> _TASK OBJECTIVE_
What lines of the data below include the word "shell"? Report them by copying each.

┌─ RECORDS PROVIDED

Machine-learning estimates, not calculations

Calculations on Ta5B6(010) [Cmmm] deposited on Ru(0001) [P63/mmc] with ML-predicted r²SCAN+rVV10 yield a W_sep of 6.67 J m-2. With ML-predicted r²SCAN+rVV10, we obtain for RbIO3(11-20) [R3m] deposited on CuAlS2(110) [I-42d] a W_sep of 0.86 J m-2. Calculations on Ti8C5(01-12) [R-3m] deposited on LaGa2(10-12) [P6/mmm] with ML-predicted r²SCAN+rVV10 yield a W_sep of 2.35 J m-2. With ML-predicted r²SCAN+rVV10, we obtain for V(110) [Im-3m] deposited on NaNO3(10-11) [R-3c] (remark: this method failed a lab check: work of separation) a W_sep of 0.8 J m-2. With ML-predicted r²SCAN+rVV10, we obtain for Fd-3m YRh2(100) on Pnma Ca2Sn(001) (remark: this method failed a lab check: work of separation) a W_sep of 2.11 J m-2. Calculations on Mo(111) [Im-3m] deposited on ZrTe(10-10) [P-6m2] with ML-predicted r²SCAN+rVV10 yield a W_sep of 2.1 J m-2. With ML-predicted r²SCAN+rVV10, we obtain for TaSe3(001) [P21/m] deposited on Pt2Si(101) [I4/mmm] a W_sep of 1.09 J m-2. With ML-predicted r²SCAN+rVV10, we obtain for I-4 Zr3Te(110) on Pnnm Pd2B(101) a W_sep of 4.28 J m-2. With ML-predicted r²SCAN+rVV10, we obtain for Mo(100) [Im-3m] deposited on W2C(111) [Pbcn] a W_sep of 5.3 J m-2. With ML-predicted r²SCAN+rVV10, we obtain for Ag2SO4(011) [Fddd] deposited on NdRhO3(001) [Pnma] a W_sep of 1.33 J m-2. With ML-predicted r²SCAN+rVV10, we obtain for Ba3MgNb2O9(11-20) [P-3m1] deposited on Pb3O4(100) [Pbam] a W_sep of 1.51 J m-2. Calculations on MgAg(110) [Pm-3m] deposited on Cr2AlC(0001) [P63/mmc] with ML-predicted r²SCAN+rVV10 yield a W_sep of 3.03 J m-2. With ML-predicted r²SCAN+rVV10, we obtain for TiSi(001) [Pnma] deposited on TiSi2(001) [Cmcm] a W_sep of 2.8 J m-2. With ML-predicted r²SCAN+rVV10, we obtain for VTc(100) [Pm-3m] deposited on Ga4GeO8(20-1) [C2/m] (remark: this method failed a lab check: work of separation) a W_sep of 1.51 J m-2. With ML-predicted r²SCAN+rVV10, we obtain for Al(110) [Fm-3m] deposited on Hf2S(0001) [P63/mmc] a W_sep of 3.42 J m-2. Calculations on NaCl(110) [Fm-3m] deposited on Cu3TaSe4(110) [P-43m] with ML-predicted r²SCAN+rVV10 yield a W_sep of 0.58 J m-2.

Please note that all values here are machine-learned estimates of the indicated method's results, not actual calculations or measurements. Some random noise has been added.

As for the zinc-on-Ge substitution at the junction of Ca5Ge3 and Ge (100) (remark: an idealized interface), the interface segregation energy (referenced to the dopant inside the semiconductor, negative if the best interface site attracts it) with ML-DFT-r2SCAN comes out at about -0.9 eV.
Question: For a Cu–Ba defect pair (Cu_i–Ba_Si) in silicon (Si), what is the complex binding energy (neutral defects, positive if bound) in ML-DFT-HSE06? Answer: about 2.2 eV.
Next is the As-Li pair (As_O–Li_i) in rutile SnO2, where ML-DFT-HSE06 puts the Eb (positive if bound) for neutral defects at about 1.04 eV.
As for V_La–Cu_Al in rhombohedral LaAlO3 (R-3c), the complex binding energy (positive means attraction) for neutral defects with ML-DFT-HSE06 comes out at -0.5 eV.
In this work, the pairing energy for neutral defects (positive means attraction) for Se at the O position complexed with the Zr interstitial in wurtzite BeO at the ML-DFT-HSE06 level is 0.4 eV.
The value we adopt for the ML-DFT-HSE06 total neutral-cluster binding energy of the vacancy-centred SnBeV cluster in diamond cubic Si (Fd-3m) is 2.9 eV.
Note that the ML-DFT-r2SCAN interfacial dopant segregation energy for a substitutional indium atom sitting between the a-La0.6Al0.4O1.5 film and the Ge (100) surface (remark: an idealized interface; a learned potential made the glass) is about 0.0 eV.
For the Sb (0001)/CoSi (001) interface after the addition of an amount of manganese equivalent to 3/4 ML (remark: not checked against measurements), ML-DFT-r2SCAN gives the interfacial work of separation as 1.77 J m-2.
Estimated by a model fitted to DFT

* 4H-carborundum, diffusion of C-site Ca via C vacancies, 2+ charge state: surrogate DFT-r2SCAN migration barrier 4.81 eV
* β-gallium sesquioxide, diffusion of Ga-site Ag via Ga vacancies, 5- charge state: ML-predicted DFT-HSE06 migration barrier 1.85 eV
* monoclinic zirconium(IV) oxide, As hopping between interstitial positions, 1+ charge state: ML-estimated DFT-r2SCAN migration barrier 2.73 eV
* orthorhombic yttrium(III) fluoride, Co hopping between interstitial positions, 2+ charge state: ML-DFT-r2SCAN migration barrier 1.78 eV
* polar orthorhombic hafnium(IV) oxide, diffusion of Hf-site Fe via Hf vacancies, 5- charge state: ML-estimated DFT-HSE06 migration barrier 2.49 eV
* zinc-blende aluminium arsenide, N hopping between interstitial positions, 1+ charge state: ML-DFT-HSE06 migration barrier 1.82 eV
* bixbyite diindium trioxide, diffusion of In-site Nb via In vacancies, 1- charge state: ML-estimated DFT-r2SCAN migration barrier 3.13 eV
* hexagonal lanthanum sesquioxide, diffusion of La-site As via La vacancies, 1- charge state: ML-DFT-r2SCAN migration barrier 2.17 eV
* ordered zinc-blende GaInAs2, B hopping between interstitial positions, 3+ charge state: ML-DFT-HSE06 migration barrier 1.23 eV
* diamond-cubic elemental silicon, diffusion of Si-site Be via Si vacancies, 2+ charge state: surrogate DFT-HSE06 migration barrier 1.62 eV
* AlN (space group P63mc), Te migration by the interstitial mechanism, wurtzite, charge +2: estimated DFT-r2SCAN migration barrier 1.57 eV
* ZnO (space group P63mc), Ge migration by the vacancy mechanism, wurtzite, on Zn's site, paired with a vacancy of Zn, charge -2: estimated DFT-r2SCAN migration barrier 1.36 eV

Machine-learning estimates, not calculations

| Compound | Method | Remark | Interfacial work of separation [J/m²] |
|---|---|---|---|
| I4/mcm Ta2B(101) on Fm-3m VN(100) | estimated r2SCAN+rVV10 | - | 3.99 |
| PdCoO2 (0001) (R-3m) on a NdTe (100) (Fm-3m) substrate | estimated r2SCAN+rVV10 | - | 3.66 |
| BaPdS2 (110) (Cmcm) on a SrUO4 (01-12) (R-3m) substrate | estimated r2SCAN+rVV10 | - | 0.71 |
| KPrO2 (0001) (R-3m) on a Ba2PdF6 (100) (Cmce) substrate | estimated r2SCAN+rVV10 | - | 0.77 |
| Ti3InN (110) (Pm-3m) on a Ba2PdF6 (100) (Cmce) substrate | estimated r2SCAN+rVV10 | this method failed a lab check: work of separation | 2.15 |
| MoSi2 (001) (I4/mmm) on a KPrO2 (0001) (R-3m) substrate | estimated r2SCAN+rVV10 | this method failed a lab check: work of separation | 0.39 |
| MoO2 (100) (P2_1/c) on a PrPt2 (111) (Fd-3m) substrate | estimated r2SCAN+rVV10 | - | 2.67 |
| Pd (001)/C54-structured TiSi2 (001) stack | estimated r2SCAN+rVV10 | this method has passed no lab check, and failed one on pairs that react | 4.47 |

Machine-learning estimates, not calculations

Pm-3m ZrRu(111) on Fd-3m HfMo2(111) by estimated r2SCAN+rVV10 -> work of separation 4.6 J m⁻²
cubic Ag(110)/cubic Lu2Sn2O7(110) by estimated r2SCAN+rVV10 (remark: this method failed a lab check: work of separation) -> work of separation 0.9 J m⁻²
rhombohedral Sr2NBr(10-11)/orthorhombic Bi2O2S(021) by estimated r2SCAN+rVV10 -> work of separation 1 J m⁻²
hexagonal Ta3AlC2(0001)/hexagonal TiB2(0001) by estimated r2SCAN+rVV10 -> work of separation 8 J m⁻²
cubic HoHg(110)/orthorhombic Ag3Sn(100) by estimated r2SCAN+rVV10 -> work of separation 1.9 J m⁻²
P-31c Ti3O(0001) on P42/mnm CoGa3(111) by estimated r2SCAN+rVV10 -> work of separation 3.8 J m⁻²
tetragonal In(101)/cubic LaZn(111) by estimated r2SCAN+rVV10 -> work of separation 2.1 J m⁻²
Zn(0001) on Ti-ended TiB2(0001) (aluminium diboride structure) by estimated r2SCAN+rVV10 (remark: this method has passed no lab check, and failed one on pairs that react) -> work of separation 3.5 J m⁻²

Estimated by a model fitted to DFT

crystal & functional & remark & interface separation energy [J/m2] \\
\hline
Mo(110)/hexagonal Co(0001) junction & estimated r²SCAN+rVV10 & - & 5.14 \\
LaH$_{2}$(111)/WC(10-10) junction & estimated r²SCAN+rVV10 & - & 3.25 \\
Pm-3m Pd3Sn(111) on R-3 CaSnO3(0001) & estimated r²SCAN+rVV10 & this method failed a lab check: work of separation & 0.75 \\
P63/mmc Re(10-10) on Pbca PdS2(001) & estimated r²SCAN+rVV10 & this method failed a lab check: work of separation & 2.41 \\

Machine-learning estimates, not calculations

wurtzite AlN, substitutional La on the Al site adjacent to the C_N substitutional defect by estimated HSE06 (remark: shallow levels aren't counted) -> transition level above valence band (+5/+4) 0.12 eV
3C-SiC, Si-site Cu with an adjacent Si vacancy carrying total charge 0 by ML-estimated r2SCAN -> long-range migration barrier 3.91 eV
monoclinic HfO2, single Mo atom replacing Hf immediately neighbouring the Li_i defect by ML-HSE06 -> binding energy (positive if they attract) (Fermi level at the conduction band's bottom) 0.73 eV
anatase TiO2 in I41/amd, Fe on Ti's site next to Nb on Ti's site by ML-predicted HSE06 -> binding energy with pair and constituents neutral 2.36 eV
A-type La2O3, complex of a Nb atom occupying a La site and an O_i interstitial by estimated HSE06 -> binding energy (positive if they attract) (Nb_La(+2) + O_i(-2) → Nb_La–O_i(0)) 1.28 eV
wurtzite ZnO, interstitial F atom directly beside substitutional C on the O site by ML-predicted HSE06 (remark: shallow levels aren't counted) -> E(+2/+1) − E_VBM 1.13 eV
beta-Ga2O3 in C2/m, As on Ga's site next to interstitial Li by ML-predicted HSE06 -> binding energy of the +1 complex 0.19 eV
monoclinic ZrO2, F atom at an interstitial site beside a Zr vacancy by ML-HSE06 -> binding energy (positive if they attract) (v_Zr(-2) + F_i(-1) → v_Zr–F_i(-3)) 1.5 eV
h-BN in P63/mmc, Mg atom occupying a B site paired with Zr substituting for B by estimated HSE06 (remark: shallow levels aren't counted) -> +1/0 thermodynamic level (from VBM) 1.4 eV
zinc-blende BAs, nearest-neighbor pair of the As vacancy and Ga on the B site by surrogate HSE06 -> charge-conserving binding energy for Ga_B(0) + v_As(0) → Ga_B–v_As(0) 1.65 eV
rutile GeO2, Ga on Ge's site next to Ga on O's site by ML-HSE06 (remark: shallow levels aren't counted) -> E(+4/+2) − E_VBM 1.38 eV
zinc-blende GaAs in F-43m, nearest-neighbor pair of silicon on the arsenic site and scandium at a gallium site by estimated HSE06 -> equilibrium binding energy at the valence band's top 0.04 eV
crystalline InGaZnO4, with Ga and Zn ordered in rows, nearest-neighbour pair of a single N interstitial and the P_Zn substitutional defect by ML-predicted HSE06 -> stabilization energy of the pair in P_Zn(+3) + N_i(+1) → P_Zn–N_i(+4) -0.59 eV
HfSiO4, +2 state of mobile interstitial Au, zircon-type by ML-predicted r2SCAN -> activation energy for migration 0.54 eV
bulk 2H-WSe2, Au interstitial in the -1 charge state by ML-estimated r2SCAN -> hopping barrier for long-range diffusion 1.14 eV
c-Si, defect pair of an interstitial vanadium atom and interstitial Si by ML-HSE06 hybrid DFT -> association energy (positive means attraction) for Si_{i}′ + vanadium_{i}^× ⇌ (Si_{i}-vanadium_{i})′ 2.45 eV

└─
┌─ RECORDS PROVIDED

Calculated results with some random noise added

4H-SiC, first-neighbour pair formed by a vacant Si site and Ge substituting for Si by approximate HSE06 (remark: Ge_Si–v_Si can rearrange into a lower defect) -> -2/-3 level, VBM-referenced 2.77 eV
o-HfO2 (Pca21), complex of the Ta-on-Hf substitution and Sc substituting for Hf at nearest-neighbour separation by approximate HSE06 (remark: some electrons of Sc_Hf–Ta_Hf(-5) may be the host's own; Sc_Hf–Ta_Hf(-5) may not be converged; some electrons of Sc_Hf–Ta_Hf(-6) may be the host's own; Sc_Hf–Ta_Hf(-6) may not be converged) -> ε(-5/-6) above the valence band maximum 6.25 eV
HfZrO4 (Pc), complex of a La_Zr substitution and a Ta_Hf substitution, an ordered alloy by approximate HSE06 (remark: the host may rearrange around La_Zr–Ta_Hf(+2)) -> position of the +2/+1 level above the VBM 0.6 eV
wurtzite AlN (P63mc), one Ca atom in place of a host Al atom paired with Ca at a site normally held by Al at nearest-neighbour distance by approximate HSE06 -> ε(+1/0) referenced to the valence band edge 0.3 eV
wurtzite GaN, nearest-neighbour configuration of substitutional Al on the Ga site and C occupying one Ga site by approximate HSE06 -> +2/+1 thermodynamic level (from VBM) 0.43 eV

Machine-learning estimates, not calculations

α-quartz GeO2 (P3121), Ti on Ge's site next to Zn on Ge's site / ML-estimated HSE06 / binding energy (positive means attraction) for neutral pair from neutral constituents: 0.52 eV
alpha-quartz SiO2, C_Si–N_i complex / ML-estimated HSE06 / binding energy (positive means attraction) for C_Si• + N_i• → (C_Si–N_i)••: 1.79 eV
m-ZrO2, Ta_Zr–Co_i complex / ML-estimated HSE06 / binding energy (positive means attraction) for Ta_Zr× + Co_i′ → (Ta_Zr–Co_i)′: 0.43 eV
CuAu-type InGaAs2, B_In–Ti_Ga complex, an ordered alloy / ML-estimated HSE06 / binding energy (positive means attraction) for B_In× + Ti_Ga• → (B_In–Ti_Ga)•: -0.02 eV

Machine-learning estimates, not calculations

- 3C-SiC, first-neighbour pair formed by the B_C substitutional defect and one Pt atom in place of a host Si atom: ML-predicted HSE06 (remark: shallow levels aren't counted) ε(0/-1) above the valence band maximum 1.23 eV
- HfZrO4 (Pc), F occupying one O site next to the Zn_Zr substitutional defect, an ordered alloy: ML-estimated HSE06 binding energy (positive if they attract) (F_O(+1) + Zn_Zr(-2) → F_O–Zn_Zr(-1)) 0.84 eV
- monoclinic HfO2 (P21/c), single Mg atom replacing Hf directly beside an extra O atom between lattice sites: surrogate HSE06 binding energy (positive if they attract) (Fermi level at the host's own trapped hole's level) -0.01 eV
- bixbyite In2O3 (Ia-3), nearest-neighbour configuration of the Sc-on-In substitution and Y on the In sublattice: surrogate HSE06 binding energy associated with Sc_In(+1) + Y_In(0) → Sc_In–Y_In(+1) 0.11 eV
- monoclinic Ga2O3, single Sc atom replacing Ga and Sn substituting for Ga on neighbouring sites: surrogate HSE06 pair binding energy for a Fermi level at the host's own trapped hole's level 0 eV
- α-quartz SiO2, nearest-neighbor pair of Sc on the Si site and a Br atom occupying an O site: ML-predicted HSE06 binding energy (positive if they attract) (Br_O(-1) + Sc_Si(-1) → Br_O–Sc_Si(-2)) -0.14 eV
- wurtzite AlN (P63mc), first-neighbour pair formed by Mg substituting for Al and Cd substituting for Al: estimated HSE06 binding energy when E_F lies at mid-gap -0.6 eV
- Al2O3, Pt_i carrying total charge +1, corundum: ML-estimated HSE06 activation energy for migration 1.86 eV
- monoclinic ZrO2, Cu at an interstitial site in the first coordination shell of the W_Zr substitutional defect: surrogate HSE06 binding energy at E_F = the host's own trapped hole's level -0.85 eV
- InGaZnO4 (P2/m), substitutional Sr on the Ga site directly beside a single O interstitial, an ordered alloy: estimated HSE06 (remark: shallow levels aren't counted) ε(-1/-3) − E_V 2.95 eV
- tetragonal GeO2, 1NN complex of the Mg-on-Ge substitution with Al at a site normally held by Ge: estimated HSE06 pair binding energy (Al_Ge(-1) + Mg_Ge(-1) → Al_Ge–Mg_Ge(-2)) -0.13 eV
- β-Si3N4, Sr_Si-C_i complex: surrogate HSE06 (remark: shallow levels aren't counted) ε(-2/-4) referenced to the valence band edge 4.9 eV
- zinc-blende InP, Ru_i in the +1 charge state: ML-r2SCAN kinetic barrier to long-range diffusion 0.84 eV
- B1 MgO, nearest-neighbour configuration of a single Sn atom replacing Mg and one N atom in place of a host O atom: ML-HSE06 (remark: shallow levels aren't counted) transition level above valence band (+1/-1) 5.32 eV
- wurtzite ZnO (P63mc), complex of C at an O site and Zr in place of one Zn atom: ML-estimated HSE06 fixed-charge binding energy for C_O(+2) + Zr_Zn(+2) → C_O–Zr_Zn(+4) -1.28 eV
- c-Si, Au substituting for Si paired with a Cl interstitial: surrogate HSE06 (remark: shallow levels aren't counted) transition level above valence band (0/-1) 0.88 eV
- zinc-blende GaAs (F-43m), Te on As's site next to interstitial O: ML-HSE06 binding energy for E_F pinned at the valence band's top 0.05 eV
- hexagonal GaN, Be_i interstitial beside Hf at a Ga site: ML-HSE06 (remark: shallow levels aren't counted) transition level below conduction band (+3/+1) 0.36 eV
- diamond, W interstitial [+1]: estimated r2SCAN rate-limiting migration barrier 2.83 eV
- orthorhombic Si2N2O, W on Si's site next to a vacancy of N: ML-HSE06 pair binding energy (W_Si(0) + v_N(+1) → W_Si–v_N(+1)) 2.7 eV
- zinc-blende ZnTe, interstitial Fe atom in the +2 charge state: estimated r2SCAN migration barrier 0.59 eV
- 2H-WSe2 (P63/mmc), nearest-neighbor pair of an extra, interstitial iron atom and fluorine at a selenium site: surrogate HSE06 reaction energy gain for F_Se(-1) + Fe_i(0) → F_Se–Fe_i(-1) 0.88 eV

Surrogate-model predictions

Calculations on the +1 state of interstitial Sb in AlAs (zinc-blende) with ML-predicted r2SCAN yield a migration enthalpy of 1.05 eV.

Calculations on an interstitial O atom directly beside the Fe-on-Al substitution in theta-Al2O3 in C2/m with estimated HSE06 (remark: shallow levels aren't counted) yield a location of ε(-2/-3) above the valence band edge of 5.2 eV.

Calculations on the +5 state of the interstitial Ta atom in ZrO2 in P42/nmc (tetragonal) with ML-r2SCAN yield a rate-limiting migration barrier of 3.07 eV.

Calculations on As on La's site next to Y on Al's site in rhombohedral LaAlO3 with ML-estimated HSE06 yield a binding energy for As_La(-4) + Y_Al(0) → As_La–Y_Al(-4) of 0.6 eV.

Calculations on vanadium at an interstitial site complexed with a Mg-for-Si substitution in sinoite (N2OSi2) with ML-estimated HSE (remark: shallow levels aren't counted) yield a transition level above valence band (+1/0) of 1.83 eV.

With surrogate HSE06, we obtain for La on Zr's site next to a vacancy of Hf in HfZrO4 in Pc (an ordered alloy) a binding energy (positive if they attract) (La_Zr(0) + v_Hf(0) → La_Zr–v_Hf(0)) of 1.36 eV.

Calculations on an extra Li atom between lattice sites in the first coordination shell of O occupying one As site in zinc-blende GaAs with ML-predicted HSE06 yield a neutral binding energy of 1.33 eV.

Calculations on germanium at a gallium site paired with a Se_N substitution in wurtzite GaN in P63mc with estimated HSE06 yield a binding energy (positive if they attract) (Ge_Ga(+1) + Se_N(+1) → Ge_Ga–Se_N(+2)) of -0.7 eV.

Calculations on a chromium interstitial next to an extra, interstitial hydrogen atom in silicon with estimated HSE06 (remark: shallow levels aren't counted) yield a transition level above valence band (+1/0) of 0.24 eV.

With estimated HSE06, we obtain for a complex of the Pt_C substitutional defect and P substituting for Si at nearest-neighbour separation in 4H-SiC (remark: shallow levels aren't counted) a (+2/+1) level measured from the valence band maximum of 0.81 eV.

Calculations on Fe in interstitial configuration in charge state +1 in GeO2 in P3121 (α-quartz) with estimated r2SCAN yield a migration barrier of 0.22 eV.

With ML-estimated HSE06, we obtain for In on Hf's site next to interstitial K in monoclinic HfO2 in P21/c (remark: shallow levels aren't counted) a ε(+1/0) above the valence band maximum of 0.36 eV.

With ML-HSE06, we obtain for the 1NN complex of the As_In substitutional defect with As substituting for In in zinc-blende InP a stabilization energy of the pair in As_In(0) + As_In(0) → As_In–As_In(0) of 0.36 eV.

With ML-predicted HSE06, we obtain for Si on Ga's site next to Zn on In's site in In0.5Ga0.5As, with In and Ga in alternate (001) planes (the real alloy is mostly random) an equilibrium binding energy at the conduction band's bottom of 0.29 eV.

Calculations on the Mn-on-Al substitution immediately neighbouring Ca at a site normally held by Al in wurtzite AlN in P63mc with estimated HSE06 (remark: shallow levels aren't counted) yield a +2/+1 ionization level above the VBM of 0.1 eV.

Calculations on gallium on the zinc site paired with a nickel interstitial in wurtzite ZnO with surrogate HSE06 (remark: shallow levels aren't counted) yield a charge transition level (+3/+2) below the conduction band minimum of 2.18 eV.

└─
┌─ RECORDS PROVIDED

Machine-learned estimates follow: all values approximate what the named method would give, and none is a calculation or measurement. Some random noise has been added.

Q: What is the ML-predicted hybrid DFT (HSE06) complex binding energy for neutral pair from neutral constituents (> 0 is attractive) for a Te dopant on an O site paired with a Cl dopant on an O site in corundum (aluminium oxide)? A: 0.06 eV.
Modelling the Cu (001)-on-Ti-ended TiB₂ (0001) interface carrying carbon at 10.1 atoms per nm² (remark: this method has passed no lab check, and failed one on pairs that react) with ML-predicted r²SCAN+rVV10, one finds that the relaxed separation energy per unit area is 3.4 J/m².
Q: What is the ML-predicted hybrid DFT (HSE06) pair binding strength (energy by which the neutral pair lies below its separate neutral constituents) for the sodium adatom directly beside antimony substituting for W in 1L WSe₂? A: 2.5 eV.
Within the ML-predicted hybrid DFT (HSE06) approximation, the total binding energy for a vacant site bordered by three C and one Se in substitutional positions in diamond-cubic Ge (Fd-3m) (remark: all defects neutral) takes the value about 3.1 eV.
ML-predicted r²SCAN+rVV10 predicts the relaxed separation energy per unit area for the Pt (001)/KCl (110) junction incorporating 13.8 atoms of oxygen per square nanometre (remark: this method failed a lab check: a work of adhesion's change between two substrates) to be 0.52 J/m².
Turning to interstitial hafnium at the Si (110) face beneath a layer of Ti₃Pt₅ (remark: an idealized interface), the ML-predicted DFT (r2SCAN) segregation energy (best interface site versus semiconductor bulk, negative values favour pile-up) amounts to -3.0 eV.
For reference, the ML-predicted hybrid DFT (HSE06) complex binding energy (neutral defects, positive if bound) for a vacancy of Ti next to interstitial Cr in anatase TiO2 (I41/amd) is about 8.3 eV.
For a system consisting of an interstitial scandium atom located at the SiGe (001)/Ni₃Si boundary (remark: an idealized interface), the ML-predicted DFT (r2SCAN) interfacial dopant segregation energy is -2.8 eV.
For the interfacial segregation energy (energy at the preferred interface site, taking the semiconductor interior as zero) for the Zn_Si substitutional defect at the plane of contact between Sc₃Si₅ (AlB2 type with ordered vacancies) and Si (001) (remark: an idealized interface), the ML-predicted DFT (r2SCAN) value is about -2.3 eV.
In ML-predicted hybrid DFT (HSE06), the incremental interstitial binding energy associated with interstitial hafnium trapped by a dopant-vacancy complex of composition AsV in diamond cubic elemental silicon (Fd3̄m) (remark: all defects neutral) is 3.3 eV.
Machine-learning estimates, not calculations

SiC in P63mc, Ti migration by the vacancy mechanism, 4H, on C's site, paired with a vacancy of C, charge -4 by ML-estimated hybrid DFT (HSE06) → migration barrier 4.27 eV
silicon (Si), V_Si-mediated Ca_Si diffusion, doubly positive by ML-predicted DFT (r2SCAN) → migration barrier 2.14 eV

└─

> _SOLUTION TO THIS TASK_
- monoclinic ZrO2, Cu at an interstitial site in the first coordination shell of the W_Zr substitutional defect: surrogate HSE06 binding energy at E_F = the host's own trapped hole's level -0.85 eV
Calculations on an extra Li atom between lattice sites in the first coordination shell of O occupying one As site in zinc-blende GaAs with ML-predicted HSE06 yield a neutral binding energy of 1.33 eV.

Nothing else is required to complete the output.